• [DIRECTIONS FOR THIS TASK]: If a line in the listing below includes the string "tetragonal", pull it out.

========================================================================

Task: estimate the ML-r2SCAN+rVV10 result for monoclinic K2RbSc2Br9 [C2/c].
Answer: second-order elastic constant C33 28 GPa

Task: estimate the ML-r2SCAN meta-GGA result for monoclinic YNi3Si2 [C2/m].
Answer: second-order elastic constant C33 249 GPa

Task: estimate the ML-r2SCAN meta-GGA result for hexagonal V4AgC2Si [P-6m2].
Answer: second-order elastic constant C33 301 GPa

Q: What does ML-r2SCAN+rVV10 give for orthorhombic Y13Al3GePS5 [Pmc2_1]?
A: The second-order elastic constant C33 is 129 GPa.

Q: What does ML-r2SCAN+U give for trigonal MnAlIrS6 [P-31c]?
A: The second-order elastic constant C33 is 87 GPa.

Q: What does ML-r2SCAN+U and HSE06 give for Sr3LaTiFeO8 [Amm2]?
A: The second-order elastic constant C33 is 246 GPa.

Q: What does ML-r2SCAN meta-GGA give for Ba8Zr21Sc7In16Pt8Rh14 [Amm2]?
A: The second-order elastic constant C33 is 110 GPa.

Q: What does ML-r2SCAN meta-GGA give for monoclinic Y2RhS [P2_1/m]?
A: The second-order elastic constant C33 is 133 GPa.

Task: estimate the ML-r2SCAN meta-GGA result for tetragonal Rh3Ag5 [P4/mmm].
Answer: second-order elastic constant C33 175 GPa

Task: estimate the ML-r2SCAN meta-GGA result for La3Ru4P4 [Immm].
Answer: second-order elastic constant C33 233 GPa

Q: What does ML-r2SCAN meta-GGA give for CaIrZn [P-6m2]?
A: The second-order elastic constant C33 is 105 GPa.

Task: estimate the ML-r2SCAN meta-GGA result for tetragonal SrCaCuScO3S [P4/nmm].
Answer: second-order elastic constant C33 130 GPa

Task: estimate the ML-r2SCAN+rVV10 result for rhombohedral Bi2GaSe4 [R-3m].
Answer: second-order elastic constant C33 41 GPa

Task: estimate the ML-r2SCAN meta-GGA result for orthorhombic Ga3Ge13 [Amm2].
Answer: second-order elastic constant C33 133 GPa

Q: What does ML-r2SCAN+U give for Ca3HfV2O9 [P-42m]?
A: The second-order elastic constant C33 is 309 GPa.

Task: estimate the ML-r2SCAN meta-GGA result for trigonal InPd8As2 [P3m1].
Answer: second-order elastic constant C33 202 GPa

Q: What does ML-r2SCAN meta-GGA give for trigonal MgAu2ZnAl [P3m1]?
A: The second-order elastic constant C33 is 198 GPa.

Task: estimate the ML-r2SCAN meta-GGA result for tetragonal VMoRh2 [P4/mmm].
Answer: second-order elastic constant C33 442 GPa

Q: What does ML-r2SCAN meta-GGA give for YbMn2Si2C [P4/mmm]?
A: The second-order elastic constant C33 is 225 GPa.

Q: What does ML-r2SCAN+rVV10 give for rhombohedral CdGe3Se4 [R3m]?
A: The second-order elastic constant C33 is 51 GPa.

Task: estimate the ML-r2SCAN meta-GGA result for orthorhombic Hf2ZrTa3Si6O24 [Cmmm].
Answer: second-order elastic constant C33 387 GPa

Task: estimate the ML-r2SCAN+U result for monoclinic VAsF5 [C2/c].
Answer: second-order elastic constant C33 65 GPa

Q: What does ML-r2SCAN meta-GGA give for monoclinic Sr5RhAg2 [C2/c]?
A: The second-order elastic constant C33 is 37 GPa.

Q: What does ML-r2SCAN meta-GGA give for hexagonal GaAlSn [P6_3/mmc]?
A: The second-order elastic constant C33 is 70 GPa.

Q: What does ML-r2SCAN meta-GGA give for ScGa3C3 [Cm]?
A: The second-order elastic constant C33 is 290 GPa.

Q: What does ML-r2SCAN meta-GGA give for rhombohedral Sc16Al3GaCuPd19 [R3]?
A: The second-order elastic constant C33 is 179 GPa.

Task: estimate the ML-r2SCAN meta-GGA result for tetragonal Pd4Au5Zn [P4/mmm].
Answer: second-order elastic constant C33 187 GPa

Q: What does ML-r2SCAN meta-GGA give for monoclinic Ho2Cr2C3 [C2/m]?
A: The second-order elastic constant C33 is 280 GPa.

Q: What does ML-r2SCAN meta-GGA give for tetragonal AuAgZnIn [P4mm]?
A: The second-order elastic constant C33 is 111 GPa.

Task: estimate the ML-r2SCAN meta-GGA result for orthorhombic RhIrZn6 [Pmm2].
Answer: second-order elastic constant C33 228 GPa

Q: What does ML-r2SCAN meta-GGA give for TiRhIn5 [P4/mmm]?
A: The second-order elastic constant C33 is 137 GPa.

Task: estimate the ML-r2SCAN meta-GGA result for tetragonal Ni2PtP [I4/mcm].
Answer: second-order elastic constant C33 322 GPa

========================================================================

• [WRITTEN RESPONSE]:
Task: estimate the ML-r2SCAN meta-GGA result for tetragonal Rh3Ag5 [P4/mmm].
Task: estimate the ML-r2SCAN meta-GGA result for tetragonal SrCaCuScO3S [P4/nmm].
Task: estimate the ML-r2SCAN meta-GGA result for tetragonal VMoRh2 [P4/mmm].
Task: estimate the ML-r2SCAN meta-GGA result for tetragonal Pd4Au5Zn [P4/mmm].
Q: What does ML-r2SCAN meta-GGA give for tetragonal AuAgZnIn [P4mm]?
Task: estimate the ML-r2SCAN meta-GGA result for tetragonal Ni2PtP [I4/mcm].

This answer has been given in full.